EXERCISE - Retype each entry below exactly as it stands.

RECORDED DATA -
- - - - -
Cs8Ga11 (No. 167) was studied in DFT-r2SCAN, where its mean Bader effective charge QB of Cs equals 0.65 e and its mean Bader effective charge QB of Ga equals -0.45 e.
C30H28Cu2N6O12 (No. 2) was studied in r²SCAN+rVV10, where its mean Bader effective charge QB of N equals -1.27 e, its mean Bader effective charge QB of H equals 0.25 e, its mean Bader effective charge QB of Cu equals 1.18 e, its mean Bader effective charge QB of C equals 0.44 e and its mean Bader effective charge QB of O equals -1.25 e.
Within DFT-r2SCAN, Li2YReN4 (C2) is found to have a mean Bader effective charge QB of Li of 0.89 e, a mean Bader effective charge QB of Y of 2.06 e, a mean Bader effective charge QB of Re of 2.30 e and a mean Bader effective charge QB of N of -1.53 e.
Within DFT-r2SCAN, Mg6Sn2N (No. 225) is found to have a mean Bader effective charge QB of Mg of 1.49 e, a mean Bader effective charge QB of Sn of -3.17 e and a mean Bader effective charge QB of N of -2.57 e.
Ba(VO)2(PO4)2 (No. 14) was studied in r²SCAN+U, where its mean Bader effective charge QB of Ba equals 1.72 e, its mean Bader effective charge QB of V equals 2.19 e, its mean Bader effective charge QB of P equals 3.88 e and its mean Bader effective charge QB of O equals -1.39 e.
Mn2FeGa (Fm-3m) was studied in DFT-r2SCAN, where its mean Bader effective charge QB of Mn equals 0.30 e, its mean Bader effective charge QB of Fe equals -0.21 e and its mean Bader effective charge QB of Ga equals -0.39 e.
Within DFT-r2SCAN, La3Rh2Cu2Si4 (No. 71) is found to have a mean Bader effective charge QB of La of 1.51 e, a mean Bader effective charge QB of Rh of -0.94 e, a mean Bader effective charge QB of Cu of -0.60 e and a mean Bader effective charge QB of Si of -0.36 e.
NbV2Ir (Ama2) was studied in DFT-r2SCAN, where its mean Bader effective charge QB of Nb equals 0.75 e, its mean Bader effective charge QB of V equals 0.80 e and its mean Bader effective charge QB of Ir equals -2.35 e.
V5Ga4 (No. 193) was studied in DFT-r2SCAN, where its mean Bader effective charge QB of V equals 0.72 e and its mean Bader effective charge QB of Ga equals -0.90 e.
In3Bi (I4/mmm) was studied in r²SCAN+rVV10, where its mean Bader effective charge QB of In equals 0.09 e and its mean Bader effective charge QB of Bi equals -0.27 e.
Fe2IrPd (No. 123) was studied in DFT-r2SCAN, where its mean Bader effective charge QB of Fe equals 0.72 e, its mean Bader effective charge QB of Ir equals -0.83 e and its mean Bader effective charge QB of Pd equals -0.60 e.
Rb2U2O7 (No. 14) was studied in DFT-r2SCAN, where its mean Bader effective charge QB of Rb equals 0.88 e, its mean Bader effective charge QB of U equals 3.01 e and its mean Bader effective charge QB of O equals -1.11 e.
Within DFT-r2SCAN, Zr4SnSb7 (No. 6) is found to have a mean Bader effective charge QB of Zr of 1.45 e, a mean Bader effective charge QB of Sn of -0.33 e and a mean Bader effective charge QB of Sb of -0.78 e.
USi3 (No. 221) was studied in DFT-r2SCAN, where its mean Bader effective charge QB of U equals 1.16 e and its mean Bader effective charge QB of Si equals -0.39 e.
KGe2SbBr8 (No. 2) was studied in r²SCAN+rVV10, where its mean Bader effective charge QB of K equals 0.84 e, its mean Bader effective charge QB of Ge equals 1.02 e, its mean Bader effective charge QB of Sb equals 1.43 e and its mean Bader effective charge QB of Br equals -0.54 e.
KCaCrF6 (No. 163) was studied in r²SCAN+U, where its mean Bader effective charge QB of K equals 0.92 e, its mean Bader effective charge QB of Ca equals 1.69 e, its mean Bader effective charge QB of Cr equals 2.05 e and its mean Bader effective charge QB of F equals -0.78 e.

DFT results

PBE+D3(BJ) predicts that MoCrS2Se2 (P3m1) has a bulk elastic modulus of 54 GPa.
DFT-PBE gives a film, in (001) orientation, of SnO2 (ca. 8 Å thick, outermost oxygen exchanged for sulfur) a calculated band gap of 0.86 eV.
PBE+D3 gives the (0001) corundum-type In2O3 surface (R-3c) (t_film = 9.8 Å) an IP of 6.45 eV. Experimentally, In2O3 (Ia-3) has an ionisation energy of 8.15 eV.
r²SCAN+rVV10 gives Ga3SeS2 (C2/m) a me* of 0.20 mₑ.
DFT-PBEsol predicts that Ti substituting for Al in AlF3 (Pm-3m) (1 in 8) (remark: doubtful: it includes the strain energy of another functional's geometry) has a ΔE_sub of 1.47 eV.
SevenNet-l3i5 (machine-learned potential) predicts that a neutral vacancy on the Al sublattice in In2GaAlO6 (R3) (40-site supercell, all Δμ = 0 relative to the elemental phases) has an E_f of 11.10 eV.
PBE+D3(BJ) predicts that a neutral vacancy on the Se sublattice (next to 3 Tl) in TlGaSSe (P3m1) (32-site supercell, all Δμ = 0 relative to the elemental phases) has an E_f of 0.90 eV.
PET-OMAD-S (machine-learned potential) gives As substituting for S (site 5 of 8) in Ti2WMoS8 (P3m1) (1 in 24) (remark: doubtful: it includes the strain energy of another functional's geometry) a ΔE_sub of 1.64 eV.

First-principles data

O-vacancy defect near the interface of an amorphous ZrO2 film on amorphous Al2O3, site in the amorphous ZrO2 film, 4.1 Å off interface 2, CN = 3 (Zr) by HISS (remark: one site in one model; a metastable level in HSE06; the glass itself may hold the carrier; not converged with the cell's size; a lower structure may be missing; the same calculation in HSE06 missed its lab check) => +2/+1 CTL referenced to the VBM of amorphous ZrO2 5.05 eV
- - - - -
RESULT -
Cs8Ga11 (No. 167) was studied in DFT-r2SCAN, where its mean Bader effective charge QB of Cs equals 0.65 e and its mean Bader effective charge QB of Ga equals -0.45 e.
C30H28Cu2N6O12 (No. 2) was studied in r²SCAN+rVV10, where its mean Bader effective charge QB of N equals -1.27 e, its mean Bader effective charge QB of H equals 0.25 e, its mean Bader effective charge QB of Cu equals 1.18 e, its mean Bader effective charge QB of C equals 0.44 e and its mean Bader effective charge QB of O equals -1.25 e.
Within DFT-r2SCAN, Li2YReN4 (C2) is found to have a mean Bader effective charge QB of Li of 0.89 e, a mean Bader effective charge QB of Y of 2.06 e, a mean Bader effective charge QB of Re of 2.30 e and a mean Bader effective charge QB of N of -1.53 e.
Within DFT-r2SCAN, Mg6Sn2N (No. 225) is found to have a mean Bader effective charge QB of Mg of 1.49 e, a mean Bader effective charge QB of Sn of -3.17 e and a mean Bader effective charge QB of N of -2.57 e.
Ba(VO)2(PO4)2 (No. 14) was studied in r²SCAN+U, where its mean Bader effective charge QB of Ba equals 1.72 e, its mean Bader effective charge QB of V equals 2.19 e, its mean Bader effective charge QB of P equals 3.88 e and its mean Bader effective charge QB of O equals -1.39 e.
Mn2FeGa (Fm-3m) was studied in DFT-r2SCAN, where its mean Bader effective charge QB of Mn equals 0.30 e, its mean Bader effective charge QB of Fe equals -0.21 e and its mean Bader effective charge QB of Ga equals -0.39 e.
Within DFT-r2SCAN, La3Rh2Cu2Si4 (No. 71) is found to have a mean Bader effective charge QB of La of 1.51 e, a mean Bader effective charge QB of Rh of -0.94 e, a mean Bader effective charge QB of Cu of -0.60 e and a mean Bader effective charge QB of Si of -0.36 e.
NbV2Ir (Ama2) was studied in DFT-r2SCAN, where its mean Bader effective charge QB of Nb equals 0.75 e, its mean Bader effective charge QB of V equals 0.80 e and its mean Bader effective charge QB of Ir equals -2.35 e.
V5Ga4 (No. 193) was studied in DFT-r2SCAN, where its mean Bader effective charge QB of V equals 0.72 e and its mean Bader effective charge QB of Ga equals -0.90 e.
In3Bi (I4/mmm) was studied in r²SCAN+rVV10, where its mean Bader effective charge QB of In equals 0.09 e and its mean Bader effective charge QB of Bi equals -0.27 e.
Fe2IrPd (No. 123) was studied in DFT-r2SCAN, where its mean Bader effective charge QB of Fe equals 0.72 e, its mean Bader effective charge QB of Ir equals -0.83 e and its mean Bader effective charge QB of Pd equals -0.60 e.
Rb2U2O7 (No. 14) was studied in DFT-r2SCAN, where its mean Bader effective charge QB of Rb equals 0.88 e, its mean Bader effective charge QB of U equals 3.01 e and its mean Bader effective charge QB of O equals -1.11 e.
Within DFT-r2SCAN, Zr4SnSb7 (No. 6) is found to have a mean Bader effective charge QB of Zr of 1.45 e, a mean Bader effective charge QB of Sn of -0.33 e and a mean Bader effective charge QB of Sb of -0.78 e.
USi3 (No. 221) was studied in DFT-r2SCAN, where its mean Bader effective charge QB of U equals 1.16 e and its mean Bader effective charge QB of Si equals -0.39 e.
KGe2SbBr8 (No. 2) was studied in r²SCAN+rVV10, where its mean Bader effective charge QB of K equals 0.84 e, its mean Bader effective charge QB of Ge equals 1.02 e, its mean Bader effective charge QB of Sb equals 1.43 e and its mean Bader effective charge QB of Br equals -0.54 e.
KCaCrF6 (No. 163) was studied in r²SCAN+U, where its mean Bader effective charge QB of K equals 0.92 e, its mean Bader effective charge QB of Ca equals 1.69 e, its mean Bader effective charge QB of Cr equals 2.05 e and its mean Bader effective charge QB of F equals -0.78 e.

DFT results

PBE+D3(BJ) predicts that MoCrS2Se2 (P3m1) has a bulk elastic modulus of 54 GPa.
DFT-PBE gives a film, in (001) orientation, of SnO2 (ca. 8 Å thick, outermost oxygen exchanged for sulfur) a calculated band gap of 0.86 eV.
PBE+D3 gives the (0001) corundum-type In2O3 surface (R-3c) (t_film = 9.8 Å) an IP of 6.45 eV. Experimentally, In2O3 (Ia-3) has an ionisation energy of 8.15 eV.
r²SCAN+rVV10 gives Ga3SeS2 (C2/m) a me* of 0.20 mₑ.
DFT-PBEsol predicts that Ti substituting for Al in AlF3 (Pm-3m) (1 in 8) (remark: doubtful: it includes the strain energy of another functional's geometry) has a ΔE_sub of 1.47 eV.
SevenNet-l3i5 (machine-learned potential) predicts that a neutral vacancy on the Al sublattice in In2GaAlO6 (R3) (40-site supercell, all Δμ = 0 relative to the elemental phases) has an E_f of 11.10 eV.
PBE+D3(BJ) predicts that a neutral vacancy on the Se sublattice (next to 3 Tl) in TlGaSSe (P3m1) (32-site supercell, all Δμ = 0 relative to the elemental phases) has an E_f of 0.90 eV.
PET-OMAD-S (machine-learned potential) gives As substituting for S (site 5 of 8) in Ti2WMoS8 (P3m1) (1 in 24) (remark: doubtful: it includes the strain energy of another functional's geometry) a ΔE_sub of 1.64 eV.

First-principles data

O-vacancy defect near the interface of an amorphous ZrO2 film on amorphous Al2O3, site in the amorphous ZrO2 film, 4.1 Å off interface 2, CN = 3 (Zr) by HISS (remark: one site in one model; a metastable level in HSE06; the glass itself may hold the carrier; not converged with the cell's size; a lower structure may be missing; the same calculation in HSE06 missed its lab check) => +2/+1 CTL referenced to the VBM of amorphous ZrO2 5.05 eV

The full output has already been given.